• _Activity_
Every line of the data must be retyped exactly as it stands.
================================
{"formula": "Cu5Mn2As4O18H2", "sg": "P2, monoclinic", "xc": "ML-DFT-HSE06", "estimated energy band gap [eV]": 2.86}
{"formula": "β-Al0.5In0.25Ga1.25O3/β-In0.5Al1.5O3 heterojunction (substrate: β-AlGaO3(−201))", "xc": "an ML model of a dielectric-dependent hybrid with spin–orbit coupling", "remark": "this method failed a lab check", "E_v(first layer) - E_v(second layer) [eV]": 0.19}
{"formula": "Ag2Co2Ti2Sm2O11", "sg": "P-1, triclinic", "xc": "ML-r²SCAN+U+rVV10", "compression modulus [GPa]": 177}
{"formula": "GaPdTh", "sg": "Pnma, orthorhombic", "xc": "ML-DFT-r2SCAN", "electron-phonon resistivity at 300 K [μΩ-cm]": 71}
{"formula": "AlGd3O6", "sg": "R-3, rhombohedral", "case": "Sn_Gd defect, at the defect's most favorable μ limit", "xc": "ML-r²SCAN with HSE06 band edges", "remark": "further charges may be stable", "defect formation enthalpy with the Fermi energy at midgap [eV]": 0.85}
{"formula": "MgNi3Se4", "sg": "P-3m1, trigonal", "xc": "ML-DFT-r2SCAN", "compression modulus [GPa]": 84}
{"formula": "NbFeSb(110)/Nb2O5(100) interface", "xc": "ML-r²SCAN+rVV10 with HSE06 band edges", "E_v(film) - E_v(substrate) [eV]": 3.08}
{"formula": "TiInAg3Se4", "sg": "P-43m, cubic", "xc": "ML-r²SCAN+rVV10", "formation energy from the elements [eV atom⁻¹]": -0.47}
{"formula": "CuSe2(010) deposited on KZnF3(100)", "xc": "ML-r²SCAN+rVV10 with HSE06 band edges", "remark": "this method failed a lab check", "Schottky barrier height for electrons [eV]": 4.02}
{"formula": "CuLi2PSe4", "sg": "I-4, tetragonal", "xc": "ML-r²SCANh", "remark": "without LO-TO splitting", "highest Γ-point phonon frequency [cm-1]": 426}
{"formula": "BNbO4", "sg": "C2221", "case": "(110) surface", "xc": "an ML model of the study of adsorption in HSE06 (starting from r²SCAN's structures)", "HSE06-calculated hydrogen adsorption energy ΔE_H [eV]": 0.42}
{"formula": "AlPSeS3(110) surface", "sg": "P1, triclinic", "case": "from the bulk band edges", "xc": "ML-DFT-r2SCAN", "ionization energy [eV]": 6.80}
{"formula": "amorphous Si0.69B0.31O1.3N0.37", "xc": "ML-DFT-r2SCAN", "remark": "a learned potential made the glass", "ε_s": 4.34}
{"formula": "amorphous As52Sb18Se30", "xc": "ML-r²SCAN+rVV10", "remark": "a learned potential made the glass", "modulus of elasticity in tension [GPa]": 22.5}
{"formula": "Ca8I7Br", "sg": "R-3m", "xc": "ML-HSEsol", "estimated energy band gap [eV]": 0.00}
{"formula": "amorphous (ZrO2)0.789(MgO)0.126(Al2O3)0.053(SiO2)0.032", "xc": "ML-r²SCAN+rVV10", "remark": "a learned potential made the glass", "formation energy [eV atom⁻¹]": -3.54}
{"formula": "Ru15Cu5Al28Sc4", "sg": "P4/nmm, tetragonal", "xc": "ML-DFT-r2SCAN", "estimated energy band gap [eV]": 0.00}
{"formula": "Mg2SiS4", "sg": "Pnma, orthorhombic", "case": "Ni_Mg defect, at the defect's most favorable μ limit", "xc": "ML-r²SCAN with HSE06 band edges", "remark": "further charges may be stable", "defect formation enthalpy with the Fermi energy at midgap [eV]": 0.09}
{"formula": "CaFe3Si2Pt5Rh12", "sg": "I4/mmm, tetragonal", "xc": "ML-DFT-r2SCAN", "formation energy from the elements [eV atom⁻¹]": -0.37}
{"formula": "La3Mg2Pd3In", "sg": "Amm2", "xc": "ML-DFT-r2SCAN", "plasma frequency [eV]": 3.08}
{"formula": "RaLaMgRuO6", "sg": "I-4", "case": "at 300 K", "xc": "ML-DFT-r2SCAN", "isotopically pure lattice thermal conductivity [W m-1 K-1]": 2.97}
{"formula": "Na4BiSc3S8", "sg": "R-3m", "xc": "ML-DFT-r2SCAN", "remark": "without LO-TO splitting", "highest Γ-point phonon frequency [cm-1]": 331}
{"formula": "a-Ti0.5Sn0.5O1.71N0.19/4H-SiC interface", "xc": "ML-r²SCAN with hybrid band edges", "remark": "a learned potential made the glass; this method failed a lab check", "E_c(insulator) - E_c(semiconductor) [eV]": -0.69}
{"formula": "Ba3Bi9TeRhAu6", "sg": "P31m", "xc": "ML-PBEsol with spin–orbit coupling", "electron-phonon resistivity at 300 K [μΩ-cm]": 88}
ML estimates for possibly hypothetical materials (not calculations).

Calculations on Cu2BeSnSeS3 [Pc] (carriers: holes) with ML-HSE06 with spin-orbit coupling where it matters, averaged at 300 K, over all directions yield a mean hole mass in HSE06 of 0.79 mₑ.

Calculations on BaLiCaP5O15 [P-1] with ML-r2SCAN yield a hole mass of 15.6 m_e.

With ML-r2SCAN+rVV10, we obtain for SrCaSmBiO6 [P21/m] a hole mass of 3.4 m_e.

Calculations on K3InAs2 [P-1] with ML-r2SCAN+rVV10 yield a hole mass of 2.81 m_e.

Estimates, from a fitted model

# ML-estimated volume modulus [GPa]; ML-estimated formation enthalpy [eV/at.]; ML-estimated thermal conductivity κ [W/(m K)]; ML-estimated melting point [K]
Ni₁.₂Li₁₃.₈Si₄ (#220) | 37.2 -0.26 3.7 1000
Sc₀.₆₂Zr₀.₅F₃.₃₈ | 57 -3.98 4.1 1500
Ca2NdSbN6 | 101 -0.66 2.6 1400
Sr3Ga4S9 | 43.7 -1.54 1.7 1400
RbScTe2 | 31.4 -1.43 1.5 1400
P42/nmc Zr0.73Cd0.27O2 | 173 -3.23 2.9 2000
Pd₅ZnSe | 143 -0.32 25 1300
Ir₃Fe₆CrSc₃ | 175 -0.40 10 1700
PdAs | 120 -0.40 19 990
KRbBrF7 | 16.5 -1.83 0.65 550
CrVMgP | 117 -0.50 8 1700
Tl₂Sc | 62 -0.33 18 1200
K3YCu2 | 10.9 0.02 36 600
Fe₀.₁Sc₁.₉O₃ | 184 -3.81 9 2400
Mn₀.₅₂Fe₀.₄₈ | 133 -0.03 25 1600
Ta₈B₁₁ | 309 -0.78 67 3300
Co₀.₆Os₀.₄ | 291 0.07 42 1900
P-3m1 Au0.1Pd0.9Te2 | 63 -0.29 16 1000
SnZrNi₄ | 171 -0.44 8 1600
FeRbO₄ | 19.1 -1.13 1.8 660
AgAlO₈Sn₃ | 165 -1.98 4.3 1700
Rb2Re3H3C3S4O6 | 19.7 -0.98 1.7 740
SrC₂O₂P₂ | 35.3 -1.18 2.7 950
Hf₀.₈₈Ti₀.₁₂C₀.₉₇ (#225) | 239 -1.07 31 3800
================================
• _Solution to this task_
{"formula": "Cu5Mn2As4O18H2", "sg": "P2, monoclinic", "xc": "ML-DFT-HSE06", "estimated energy band gap [eV]": 2.86}
{"formula": "β-Al0.5In0.25Ga1.25O3/β-In0.5Al1.5O3 heterojunction (substrate: β-AlGaO3(−201))", "xc": "an ML model of a dielectric-dependent hybrid with spin–orbit coupling", "remark": "this method failed a lab check", "E_v(first layer) - E_v(second layer) [eV]": 0.19}
{"formula": "Ag2Co2Ti2Sm2O11", "sg": "P-1, triclinic", "xc": "ML-r²SCAN+U+rVV10", "compression modulus [GPa]": 177}
{"formula": "GaPdTh", "sg": "Pnma, orthorhombic", "xc": "ML-DFT-r2SCAN", "electron-phonon resistivity at 300 K [μΩ-cm]": 71}
{"formula": "AlGd3O6", "sg": "R-3, rhombohedral", "case": "Sn_Gd defect, at the defect's most favorable μ limit", "xc": "ML-r²SCAN with HSE06 band edges", "remark": "further charges may be stable", "defect formation enthalpy with the Fermi energy at midgap [eV]": 0.85}
{"formula": "MgNi3Se4", "sg": "P-3m1, trigonal", "xc": "ML-DFT-r2SCAN", "compression modulus [GPa]": 84}
{"formula": "NbFeSb(110)/Nb2O5(100) interface", "xc": "ML-r²SCAN+rVV10 with HSE06 band edges", "E_v(film) - E_v(substrate) [eV]": 3.08}
{"formula": "TiInAg3Se4", "sg": "P-43m, cubic", "xc": "ML-r²SCAN+rVV10", "formation energy from the elements [eV atom⁻¹]": -0.47}
{"formula": "CuSe2(010) deposited on KZnF3(100)", "xc": "ML-r²SCAN+rVV10 with HSE06 band edges", "remark": "this method failed a lab check", "Schottky barrier height for electrons [eV]": 4.02}
{"formula": "CuLi2PSe4", "sg": "I-4, tetragonal", "xc": "ML-r²SCANh", "remark": "without LO-TO splitting", "highest Γ-point phonon frequency [cm-1]": 426}
{"formula": "BNbO4", "sg": "C2221", "case": "(110) surface", "xc": "an ML model of the study of adsorption in HSE06 (starting from r²SCAN's structures)", "HSE06-calculated hydrogen adsorption energy ΔE_H [eV]": 0.42}
{"formula": "AlPSeS3(110) surface", "sg": "P1, triclinic", "case": "from the bulk band edges", "xc": "ML-DFT-r2SCAN", "ionization energy [eV]": 6.80}
{"formula": "amorphous Si0.69B0.31O1.3N0.37", "xc": "ML-DFT-r2SCAN", "remark": "a learned potential made the glass", "ε_s": 4.34}
{"formula": "amorphous As52Sb18Se30", "xc": "ML-r²SCAN+rVV10", "remark": "a learned potential made the glass", "modulus of elasticity in tension [GPa]": 22.5}
{"formula": "Ca8I7Br", "sg": "R-3m", "xc": "ML-HSEsol", "estimated energy band gap [eV]": 0.00}
{"formula": "amorphous (ZrO2)0.789(MgO)0.126(Al2O3)0.053(SiO2)0.032", "xc": "ML-r²SCAN+rVV10", "remark": "a learned potential made the glass", "formation energy [eV atom⁻¹]": -3.54}
{"formula": "Ru15Cu5Al28Sc4", "sg": "P4/nmm, tetragonal", "xc": "ML-DFT-r2SCAN", "estimated energy band gap [eV]": 0.00}
{"formula": "Mg2SiS4", "sg": "Pnma, orthorhombic", "case": "Ni_Mg defect, at the defect's most favorable μ limit", "xc": "ML-r²SCAN with HSE06 band edges", "remark": "further charges may be stable", "defect formation enthalpy with the Fermi energy at midgap [eV]": 0.09}
{"formula": "CaFe3Si2Pt5Rh12", "sg": "I4/mmm, tetragonal", "xc": "ML-DFT-r2SCAN", "formation energy from the elements [eV atom⁻¹]": -0.37}
{"formula": "La3Mg2Pd3In", "sg": "Amm2", "xc": "ML-DFT-r2SCAN", "plasma frequency [eV]": 3.08}
{"formula": "RaLaMgRuO6", "sg": "I-4", "case": "at 300 K", "xc": "ML-DFT-r2SCAN", "isotopically pure lattice thermal conductivity [W m-1 K-1]": 2.97}
{"formula": "Na4BiSc3S8", "sg": "R-3m", "xc": "ML-DFT-r2SCAN", "remark": "without LO-TO splitting", "highest Γ-point phonon frequency [cm-1]": 331}
{"formula": "a-Ti0.5Sn0.5O1.71N0.19/4H-SiC interface", "xc": "ML-r²SCAN with hybrid band edges", "remark": "a learned potential made the glass; this method failed a lab check", "E_c(insulator) - E_c(semiconductor) [eV]": -0.69}
{"formula": "Ba3Bi9TeRhAu6", "sg": "P31m", "xc": "ML-PBEsol with spin–orbit coupling", "electron-phonon resistivity at 300 K [μΩ-cm]": 88}
ML estimates for possibly hypothetical materials (not calculations).

Calculations on Cu2BeSnSeS3 [Pc] (carriers: holes) with ML-HSE06 with spin-orbit coupling where it matters, averaged at 300 K, over all directions yield a mean hole mass in HSE06 of 0.79 mₑ.

Calculations on BaLiCaP5O15 [P-1] with ML-r2SCAN yield a hole mass of 15.6 m_e.

With ML-r2SCAN+rVV10, we obtain for SrCaSmBiO6 [P21/m] a hole mass of 3.4 m_e.

Calculations on K3InAs2 [P-1] with ML-r2SCAN+rVV10 yield a hole mass of 2.81 m_e.

Estimates, from a fitted model

# ML-estimated volume modulus [GPa]; ML-estimated formation enthalpy [eV/at.]; ML-estimated thermal conductivity κ [W/(m K)]; ML-estimated melting point [K]
Ni₁.₂Li₁₃.₈Si₄ (#220) | 37.2 -0.26 3.7 1000
Sc₀.₆₂Zr₀.₅F₃.₃₈ | 57 -3.98 4.1 1500
Ca2NdSbN6 | 101 -0.66 2.6 1400
Sr3Ga4S9 | 43.7 -1.54 1.7 1400
RbScTe2 | 31.4 -1.43 1.5 1400
P42/nmc Zr0.73Cd0.27O2 | 173 -3.23 2.9 2000
Pd₅ZnSe | 143 -0.32 25 1300
Ir₃Fe₆CrSc₃ | 175 -0.40 10 1700
PdAs | 120 -0.40 19 990
KRbBrF7 | 16.5 -1.83 0.65 550
CrVMgP | 117 -0.50 8 1700
Tl₂Sc | 62 -0.33 18 1200
K3YCu2 | 10.9 0.02 36 600
Fe₀.₁Sc₁.₉O₃ | 184 -3.81 9 2400
Mn₀.₅₂Fe₀.₄₈ | 133 -0.03 25 1600
Ta₈B₁₁ | 309 -0.78 67 3300
Co₀.₆Os₀.₄ | 291 0.07 42 1900
P-3m1 Au0.1Pd0.9Te2 | 63 -0.29 16 1000
SnZrNi₄ | 171 -0.44 8 1600
FeRbO₄ | 19.1 -1.13 1.8 660
AgAlO₈Sn₃ | 165 -1.98 4.3 1700
Rb2Re3H3C3S4O6 | 19.7 -0.98 1.7 740
SrC₂O₂P₂ | 35.3 -1.18 2.7 950
Hf₀.₈₈Ti₀.₁₂C₀.₉₇ (#225) | 239 -1.07 31 3800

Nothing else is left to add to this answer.